# Assignment
From the data below, copy each line that includes the word "unrelaxed".
★ ★ ★ ★ ★
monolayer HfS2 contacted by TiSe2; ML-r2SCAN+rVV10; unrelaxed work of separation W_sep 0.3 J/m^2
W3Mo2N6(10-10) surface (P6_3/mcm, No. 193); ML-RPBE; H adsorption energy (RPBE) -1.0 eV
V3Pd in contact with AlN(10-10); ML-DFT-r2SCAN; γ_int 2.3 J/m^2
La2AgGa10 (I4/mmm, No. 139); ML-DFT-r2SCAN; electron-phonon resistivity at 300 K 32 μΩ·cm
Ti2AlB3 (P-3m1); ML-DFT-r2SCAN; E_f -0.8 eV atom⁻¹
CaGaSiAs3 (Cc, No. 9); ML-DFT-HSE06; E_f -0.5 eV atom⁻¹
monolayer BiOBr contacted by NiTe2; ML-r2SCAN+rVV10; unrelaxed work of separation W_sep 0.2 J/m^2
★ ★ ★ ★ ★
# Answer space
monolayer HfS2 contacted by TiSe2; ML-r2SCAN+rVV10; unrelaxed work of separation W_sep 0.3 J/m^2
monolayer BiOBr contacted by NiTe2; ML-r2SCAN+rVV10; unrelaxed work of separation W_sep 0.2 J/m^2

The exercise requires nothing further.